How to complete this task: Across all the entries below, count each line that holds "chalcopyrite" and report the figure only.

[Stored data]
---+---

Calculated properties

| formula | space group | system | theory | result |
|---|---|---|---|---|
| Sb2Te3 (diantimony tritelluride) | Pnma | - | AMSET without the carriers' screening of phonons (r²SCAN's bands fitted to HSE06's, with spin-orbit coupling) | n-type Seebeck coefficient S (10¹⁹ cm⁻³, 600 K, AMSET) -376 μV K⁻¹; Fröhlich scattering rate for electrons in the pristine material at 600 K 101.0 per ps |
| SnHgRb2Te4 | I-42m | temperature: 600, bands: hse06, carriers: electrons, doping: 19 | AMSET without the carriers' screening of phonons (r²SCAN's bands fitted to HSE06's, with spin-orbit coupling) | n-type Seebeck coefficient S (10¹⁹ cm⁻³, 600 K, AMSET) -248 μV K⁻¹; maximum n-type power factor at 600 K (AMSET) 3.2 μW/(cm K²); maximum n-type power factor along the best axis at 600 K (AMSET) 3.3 μW/(cm K²); n-type power factor anisotropy at 600 K (AMSET, best-axis peak over worst-axis value at the same doping) 1.0; maximum n-type thermoelectric figure of merit at 600 K for an assumed κL 0.17 |
| ZnAlSbTe | R3m | - | AMSET without the carriers' screening of phonons (r²SCAN's bands fitted to HSE06's, with spin-orbit coupling) | n-type Seebeck coefficient S (10¹⁹ cm⁻³, 600 K, AMSET) -330 μV K⁻¹; Fröhlich scattering rate for electrons in the pristine material at 600 K 35.8 per ps; relative contribution of polar optical phonons to electron scattering in the pure crystal at 600 K 84 % |
| chalcopyrite copper aluminium ditelluride | - | temperature: 600, carriers: electrons, doping: 19 | AMSET, without screening, in r²SCAN with spin-orbit coupling | n-type Seebeck coefficient S (10¹⁹ cm⁻³, 600 K, AMSET) -348 μV K⁻¹ |
| BiGeTe3 | P-31m | temperature: 600, bands: hse06, carriers: electrons, doping: 19 | AMSET without the carriers' screening of phonons (r²SCAN's bands fitted to HSE06's, without spin-orbit coupling) | n-type Seebeck coefficient S (10¹⁹ cm⁻³, 600 K, AMSET) -261 μV K⁻¹; maximum n-type power factor at 600 K (AMSET) 14.1 μW/(cm K²); maximum n-type power factor along the best axis at 600 K (AMSET) 14.2 μW/(cm K²); n-type power factor anisotropy at 600 K (AMSET, best-axis peak over worst-axis value at the same doping) 1.0; maximum n-type thermoelectric figure of merit at 600 K for an assumed κL 0.59 |
| HgMgTe2 | I-42d | temperature: 600, bands: hse06, carriers: electrons, doping: 19 | AMSET without the carriers' screening of phonons (r²SCAN's bands fitted to HSE06's, with spin-orbit coupling) | n-type Seebeck coefficient S (10¹⁹ cm⁻³, 600 K, AMSET) -149 μV K⁻¹; maximum n-type power factor at 600 K (AMSET) 3.0 μW/(cm K²); maximum n-type power factor along the best axis at 600 K (AMSET) 3.1 μW/(cm K²); n-type power factor anisotropy at 600 K (AMSET, best-axis peak over worst-axis value at the same doping) 1.1; maximum n-type thermoelectric figure of merit at 600 K for an assumed κL 0.16 |
| SbSiTe3 | R-3 | - | AMSET without the carriers' screening of phonons (r²SCAN's bands fitted to HSE06's, with spin-orbit coupling) | n-type Seebeck coefficient S (10¹⁹ cm⁻³, 600 K, AMSET) -194 μV K⁻¹; Fröhlich scattering rate for electrons in the pristine material at 600 K 60.4 per ps |
| ZnBeTe2 | P-4m2 | - | AMSET without the carriers' screening of phonons (r²SCAN's bands fitted to HSE06's, with spin-orbit coupling) | n-type Seebeck coefficient S (10¹⁹ cm⁻³, 600 K, AMSET) -259 μV K⁻¹; Fröhlich scattering rate for electrons in the pristine material at 600 K 66.9 per ps; relative contribution of polar optical phonons to electron scattering in the pure crystal at 600 K 95 %; n-type electrical conductivity from AMSET at a carrier density of 10¹⁹ cm⁻³ and T = 600 K 77 S/cm |
| HfMgLi2S4 | C2/m | temperature: 600, bands: hse06, carriers: electrons, doping: 19 | AMSET without the carriers' screening of phonons (r²SCAN's bands fitted to HSE06's, with spin-orbit coupling) | n-type Seebeck coefficient S (10¹⁹ cm⁻³, 600 K, AMSET) -360 μV K⁻¹; maximum n-type power factor at 600 K (AMSET) 4.4 μW/(cm K²); maximum n-type power factor along the best axis at 600 K (AMSET) 12.4 μW/(cm K²); n-type power factor anisotropy at 600 K (AMSET, best-axis peak over worst-axis value at the same doping) 214.8; maximum n-type thermoelectric figure of merit at 600 K for an assumed κL 0.22 |
| Ga3Cu3Te4Se2 | C2 | - | AMSET without the carriers' screening of phonons (r²SCAN's bands fitted to HSE06's, with spin-orbit coupling) | n-type Seebeck coefficient S (10¹⁹ cm⁻³, 600 K, AMSET) -172 μV K⁻¹; Fröhlich scattering rate for electrons in the pristine material at 600 K 19.8 per ps; relative contribution of polar optical phonons to electron scattering in the pure crystal at 600 K 89 %; n-type electrical conductivity from AMSET at a carrier density of 10¹⁹ cm⁻³ and T = 600 K 400 S/cm |
| chalcopyrite cadmium silicon diarsenide | - | - | AMSET without the carriers' screening of phonons (r²SCAN's bands fitted to HSE06's, with spin-orbit coupling) | n-type Seebeck coefficient S (10¹⁹ cm⁻³, 600 K, AMSET) -288 μV K⁻¹; Fröhlich scattering rate for electrons in the pristine material at 600 K 34.4 per ps; relative contribution of polar optical phonons to electron scattering in the pure crystal at 600 K 90 %; n-type electrical conductivity from AMSET at a carrier density of 10¹⁹ cm⁻³ and T = 600 K 160 S/cm |
| ZrGeTe4 | Cmc21 | temperature: 600, bands: hse06, carriers: electrons, doping: 19 | AMSET without the carriers' screening of phonons (r²SCAN's bands fitted to HSE06's, with spin-orbit coupling) | n-type Seebeck coefficient S (10¹⁹ cm⁻³, 600 K, AMSET) -348 μV K⁻¹; maximum n-type power factor at 600 K (AMSET) 22.7 μW/(cm K²); maximum n-type power factor along the best axis at 600 K (AMSET) 41.7 μW/(cm K²); n-type power factor anisotropy at 600 K (AMSET, best-axis peak over worst-axis value at the same doping) 3.4; maximum n-type thermoelectric figure of merit at 600 K for an assumed κL 0.85 |
| chalcopyrite ZnSiSb2 | - | - | AMSET without the carriers' screening of phonons (r²SCAN's bands fitted to HSE06's, with spin-orbit coupling) | n-type Seebeck coefficient S (10¹⁹ cm⁻³, 600 K, AMSET) -420 μV K⁻¹; Fröhlich scattering rate for electrons in the pristine material at 600 K 9.7 per ps |
| GeSiO4 | P3121 | temperature: 600, bands: hse06, carriers: electrons, doping: 19 | AMSET without the carriers' screening of phonons (r²SCAN's bands fitted to HSE06's, with spin-orbit coupling) | n-type Seebeck coefficient S (10¹⁹ cm⁻³, 600 K, AMSET) -264 μV K⁻¹; maximum n-type power factor at 600 K (AMSET) 2.0 μW/(cm K²); maximum n-type power factor along the best axis at 600 K (AMSET) 2.1 μW/(cm K²); n-type power factor anisotropy at 600 K (AMSET, best-axis peak over worst-axis value at the same doping) 1.1; maximum n-type thermoelectric figure of merit at 600 K for an assumed κL 0.10 |
| ZnCdHg2S4 | I-4 | temperature: 600, bands: hse06, carriers: electrons, doping: 19 | AMSET without the carriers' screening of phonons (r²SCAN's bands fitted to HSE06's, with spin-orbit coupling) | n-type Seebeck coefficient S (10¹⁹ cm⁻³, 600 K, AMSET) -155 μV K⁻¹; maximum n-type power factor at 600 K (AMSET) 3.0 μW/(cm K²); maximum n-type power factor along the best axis at 600 K (AMSET) 3.0 μW/(cm K²); n-type power factor anisotropy at 600 K (AMSET, best-axis peak over worst-axis value at the same doping) 1.1; maximum n-type thermoelectric figure of merit at 600 K for an assumed κL 0.15 |
| GaAs (gallium monoarsenide) | - | - | AMSET without the carriers' screening of phonons (r²SCAN's bands fitted to HSE06's, with spin-orbit coupling) | n-type Seebeck coefficient S (10¹⁹ cm⁻³, 600 K, AMSET) -126 μV K⁻¹; Fröhlich scattering rate for electrons in the pristine material at 600 K 11.3 per ps; relative contribution of polar optical phonons to electron scattering in the pure crystal at 600 K 88 %; n-type electrical conductivity from AMSET at a carrier density of 10¹⁹ cm⁻³ and T = 600 K 964 S/cm |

---+---

Solved problem: 3